◆ Exercise brief: Keep only those lines of the records that include the string "tetragonal".
════════════════════
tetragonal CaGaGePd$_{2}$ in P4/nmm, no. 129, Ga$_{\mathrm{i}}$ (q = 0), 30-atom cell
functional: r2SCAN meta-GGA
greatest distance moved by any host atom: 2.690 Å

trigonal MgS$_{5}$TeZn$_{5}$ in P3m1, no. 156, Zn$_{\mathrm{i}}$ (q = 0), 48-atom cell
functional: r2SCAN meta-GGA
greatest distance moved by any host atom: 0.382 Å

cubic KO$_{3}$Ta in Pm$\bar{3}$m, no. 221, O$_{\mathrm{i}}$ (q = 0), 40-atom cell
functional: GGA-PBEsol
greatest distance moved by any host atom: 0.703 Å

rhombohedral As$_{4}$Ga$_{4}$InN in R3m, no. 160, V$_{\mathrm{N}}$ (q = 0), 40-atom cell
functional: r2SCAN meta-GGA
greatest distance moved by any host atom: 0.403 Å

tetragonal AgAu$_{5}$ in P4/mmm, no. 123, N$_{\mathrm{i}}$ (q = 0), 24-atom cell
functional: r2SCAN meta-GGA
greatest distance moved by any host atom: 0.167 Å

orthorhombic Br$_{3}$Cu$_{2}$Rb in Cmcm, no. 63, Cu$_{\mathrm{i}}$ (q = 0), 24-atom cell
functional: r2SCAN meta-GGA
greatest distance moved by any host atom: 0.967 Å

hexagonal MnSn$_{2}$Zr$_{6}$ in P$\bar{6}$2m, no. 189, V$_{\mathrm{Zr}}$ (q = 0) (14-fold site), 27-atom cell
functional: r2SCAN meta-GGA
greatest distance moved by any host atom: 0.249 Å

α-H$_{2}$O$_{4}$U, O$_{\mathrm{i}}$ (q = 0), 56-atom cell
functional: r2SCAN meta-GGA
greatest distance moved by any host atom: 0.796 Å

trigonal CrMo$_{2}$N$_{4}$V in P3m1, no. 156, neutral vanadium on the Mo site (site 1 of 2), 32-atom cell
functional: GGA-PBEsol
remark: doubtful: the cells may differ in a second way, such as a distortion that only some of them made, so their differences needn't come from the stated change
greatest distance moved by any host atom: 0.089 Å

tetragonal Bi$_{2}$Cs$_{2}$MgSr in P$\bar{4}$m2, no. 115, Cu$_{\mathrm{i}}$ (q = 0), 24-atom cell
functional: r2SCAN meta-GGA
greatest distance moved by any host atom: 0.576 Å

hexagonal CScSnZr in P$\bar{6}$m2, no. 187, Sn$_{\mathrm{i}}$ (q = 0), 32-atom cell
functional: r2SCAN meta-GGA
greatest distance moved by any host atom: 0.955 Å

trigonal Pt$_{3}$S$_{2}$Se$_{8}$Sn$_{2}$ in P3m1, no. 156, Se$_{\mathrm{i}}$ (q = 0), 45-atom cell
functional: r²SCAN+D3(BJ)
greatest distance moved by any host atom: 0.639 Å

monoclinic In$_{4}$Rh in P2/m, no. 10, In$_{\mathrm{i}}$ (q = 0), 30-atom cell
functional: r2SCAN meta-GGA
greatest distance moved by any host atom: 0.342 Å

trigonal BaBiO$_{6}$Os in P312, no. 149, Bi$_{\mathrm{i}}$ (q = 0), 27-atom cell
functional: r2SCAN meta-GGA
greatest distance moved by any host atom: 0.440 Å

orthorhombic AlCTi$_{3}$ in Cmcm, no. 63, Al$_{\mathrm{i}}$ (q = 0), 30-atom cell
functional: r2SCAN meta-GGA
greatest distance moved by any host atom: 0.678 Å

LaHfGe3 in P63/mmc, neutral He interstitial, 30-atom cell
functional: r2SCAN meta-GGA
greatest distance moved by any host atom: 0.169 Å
════════════════════
◆ Output for this exercise:
tetragonal CaGaGePd$_{2}$ in P4/nmm, no. 129, Ga$_{\mathrm{i}}$ (q = 0), 30-atom cell
tetragonal AgAu$_{5}$ in P4/mmm, no. 123, N$_{\mathrm{i}}$ (q = 0), 24-atom cell
tetragonal Bi$_{2}$Cs$_{2}$MgSr in P$\bar{4}$m2, no. 115, Cu$_{\mathrm{i}}$ (q = 0), 24-atom cell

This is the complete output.